> **Task**: Copy the lines below verbatim, but only from the line containing "PBE0-D3(BJ) run on" through the end of the data.

(Collected data)
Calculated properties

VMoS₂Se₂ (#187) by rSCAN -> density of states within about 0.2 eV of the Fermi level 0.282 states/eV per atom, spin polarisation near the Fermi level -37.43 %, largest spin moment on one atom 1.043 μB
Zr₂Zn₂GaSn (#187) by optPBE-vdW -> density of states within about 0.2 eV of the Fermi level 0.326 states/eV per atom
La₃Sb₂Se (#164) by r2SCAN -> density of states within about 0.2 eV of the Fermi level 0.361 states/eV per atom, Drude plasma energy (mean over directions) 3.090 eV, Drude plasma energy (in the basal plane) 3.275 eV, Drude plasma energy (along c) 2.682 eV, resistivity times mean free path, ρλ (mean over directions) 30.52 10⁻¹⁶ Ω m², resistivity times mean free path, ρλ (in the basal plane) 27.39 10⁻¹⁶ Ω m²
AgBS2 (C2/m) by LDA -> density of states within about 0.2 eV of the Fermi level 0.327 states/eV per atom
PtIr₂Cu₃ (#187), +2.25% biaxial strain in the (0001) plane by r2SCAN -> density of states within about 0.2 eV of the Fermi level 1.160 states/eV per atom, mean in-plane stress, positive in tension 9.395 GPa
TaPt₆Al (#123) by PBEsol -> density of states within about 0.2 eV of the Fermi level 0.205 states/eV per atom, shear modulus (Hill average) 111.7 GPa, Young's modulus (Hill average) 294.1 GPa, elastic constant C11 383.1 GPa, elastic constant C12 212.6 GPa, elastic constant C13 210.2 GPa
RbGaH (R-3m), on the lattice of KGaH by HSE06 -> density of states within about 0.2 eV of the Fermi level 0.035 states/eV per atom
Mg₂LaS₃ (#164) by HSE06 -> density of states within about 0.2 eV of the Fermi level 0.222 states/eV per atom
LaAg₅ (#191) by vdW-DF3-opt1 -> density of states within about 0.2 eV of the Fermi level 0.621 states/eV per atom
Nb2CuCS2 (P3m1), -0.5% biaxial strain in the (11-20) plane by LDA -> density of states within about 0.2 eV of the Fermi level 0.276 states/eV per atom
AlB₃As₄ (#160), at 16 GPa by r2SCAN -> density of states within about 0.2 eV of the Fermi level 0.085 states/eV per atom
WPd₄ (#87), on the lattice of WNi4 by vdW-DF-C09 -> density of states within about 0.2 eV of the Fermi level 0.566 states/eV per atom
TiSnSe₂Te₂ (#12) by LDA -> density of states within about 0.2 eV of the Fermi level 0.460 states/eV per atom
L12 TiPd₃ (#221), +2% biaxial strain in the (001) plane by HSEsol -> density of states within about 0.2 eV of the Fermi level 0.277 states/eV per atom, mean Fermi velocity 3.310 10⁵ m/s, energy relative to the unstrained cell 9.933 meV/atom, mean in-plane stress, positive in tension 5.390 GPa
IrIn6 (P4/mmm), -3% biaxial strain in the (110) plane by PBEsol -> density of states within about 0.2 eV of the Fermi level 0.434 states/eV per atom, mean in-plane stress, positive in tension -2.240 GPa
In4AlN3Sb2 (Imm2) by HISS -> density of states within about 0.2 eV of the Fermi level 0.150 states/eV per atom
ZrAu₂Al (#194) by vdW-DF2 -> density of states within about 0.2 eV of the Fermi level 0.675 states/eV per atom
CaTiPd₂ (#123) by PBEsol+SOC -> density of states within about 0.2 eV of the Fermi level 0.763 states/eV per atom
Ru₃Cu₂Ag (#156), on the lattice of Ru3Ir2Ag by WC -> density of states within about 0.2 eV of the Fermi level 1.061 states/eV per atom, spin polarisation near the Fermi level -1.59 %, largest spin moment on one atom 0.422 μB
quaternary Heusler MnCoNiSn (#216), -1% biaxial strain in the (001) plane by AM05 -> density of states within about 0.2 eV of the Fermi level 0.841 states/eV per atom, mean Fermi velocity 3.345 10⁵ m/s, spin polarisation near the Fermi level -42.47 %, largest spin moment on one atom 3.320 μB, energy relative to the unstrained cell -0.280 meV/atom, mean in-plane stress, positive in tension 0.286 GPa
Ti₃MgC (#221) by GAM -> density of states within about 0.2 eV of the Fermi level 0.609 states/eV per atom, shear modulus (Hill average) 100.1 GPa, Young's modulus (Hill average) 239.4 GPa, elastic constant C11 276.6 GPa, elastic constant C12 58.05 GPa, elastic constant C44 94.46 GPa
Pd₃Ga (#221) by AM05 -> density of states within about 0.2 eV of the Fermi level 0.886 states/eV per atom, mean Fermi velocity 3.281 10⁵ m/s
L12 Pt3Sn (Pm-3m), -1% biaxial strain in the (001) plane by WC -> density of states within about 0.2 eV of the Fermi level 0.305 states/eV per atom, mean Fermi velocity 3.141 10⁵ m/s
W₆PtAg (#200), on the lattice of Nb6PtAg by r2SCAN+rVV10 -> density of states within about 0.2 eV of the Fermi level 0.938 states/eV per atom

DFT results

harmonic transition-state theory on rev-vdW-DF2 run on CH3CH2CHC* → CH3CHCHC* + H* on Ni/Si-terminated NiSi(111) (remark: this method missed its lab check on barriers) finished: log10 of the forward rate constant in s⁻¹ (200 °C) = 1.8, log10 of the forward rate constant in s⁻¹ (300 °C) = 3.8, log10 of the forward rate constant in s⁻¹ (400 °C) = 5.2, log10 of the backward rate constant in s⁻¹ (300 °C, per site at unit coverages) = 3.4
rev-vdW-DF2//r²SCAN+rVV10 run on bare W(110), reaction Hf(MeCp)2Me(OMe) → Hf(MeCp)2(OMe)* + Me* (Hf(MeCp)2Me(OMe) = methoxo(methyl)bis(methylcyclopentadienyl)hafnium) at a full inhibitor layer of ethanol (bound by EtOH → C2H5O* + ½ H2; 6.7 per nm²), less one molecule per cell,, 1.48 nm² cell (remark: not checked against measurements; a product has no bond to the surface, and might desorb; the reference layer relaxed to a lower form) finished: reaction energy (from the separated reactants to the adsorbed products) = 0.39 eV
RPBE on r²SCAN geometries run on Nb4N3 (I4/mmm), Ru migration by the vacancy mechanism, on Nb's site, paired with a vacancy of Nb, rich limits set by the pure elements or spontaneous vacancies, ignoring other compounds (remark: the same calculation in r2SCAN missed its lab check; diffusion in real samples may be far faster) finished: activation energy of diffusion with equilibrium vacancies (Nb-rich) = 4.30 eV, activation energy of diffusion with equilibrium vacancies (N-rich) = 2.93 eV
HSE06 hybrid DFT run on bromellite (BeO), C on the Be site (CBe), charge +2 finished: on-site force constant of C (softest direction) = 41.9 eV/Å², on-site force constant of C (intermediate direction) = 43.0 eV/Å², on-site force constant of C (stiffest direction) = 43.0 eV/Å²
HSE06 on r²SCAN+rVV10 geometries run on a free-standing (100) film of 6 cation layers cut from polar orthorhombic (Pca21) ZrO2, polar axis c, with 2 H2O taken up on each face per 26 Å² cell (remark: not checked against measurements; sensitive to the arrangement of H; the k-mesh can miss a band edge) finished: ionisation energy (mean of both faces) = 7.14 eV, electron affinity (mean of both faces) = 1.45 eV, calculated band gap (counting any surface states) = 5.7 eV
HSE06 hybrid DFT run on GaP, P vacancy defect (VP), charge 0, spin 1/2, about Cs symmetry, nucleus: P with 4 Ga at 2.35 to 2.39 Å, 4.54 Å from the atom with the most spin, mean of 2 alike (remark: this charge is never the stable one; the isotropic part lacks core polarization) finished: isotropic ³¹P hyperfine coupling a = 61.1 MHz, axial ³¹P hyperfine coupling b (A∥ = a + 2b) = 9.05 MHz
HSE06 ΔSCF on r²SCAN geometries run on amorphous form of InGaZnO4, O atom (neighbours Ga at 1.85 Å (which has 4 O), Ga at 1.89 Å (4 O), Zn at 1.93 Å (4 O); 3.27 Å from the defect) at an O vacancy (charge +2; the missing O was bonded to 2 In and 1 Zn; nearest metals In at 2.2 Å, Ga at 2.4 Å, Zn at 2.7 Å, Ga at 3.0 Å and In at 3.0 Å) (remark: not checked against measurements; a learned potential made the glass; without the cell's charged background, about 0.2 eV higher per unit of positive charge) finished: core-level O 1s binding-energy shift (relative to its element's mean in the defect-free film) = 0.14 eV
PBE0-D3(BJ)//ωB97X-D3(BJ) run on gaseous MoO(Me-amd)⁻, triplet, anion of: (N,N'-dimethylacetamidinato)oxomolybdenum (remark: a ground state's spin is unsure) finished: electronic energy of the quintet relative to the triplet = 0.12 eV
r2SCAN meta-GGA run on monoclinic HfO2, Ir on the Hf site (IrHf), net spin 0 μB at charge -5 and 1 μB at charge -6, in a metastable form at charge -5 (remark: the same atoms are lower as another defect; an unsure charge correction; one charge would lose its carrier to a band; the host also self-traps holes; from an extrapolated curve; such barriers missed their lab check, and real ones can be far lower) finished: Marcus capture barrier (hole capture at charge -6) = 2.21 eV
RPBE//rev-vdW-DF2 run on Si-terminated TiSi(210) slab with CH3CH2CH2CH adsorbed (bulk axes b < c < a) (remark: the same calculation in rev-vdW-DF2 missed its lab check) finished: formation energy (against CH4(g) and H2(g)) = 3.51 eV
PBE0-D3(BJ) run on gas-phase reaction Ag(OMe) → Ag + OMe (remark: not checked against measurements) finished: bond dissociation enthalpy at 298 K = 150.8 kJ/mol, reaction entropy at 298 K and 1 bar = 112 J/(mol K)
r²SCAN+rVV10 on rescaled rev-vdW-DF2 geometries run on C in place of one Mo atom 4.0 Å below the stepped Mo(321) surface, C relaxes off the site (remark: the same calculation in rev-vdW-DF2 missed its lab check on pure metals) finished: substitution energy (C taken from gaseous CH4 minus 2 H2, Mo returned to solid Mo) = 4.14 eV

> **Solution to this exercise**:
PBE0-D3(BJ) run on gas-phase reaction Ag(OMe) → Ag + OMe (remark: not checked against measurements) finished: bond dissociation enthalpy at 298 K = 150.8 kJ/mol, reaction entropy at 298 K and 1 bar = 112 J/(mol K)
r²SCAN+rVV10 on rescaled rev-vdW-DF2 geometries run on C in place of one Mo atom 4.0 Å below the stepped Mo(321) surface, C relaxes off the site (remark: the same calculation in rev-vdW-DF2 missed its lab check on pure metals) finished: substitution energy (C taken from gaseous CH4 minus 2 H2, Mo returned to solid Mo) = 4.14 eV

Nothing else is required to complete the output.